** THE TASK **
Search the entries below for the word "heat" and copy each line that has it.

(Stored items)
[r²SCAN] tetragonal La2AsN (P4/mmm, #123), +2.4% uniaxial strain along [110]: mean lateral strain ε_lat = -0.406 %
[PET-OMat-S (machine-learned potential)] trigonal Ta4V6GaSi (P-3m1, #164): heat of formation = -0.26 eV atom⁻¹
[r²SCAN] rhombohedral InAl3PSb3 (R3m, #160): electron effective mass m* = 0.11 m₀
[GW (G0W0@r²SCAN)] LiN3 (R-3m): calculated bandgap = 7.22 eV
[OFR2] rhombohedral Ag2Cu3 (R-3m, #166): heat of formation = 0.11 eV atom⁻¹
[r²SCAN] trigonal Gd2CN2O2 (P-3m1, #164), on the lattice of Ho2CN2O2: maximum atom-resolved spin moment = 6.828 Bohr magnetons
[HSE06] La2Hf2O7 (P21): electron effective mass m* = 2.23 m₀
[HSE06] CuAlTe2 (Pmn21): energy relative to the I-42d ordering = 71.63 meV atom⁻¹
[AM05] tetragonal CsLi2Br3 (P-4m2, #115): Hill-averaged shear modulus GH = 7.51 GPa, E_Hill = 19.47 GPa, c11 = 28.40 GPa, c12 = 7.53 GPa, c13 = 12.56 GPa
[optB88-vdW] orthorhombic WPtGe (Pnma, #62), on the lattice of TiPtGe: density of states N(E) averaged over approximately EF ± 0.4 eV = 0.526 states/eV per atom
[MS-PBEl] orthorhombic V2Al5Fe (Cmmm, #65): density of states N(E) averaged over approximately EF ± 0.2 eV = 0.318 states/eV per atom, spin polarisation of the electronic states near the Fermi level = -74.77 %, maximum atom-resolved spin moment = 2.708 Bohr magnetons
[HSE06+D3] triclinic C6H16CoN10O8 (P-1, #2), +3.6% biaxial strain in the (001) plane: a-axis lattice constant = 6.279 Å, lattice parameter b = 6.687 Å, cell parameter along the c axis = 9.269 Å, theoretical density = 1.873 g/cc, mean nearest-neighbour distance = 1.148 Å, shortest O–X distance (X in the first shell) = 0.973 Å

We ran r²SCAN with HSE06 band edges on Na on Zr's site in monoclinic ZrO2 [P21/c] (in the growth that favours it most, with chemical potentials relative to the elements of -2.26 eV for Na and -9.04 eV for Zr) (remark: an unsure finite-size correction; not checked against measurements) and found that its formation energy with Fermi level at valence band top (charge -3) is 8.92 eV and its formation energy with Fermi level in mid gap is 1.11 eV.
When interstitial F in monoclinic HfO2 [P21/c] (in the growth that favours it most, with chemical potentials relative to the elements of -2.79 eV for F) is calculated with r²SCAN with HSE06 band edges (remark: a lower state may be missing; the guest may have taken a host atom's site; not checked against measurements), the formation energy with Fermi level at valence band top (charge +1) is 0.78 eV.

** RESULT OF THIS EXERCISE **
[PET-OMat-S (machine-learned potential)] trigonal Ta4V6GaSi (P-3m1, #164): heat of formation = -0.26 eV atom⁻¹
[OFR2] rhombohedral Ag2Cu3 (R-3m, #166): heat of formation = 0.11 eV atom⁻¹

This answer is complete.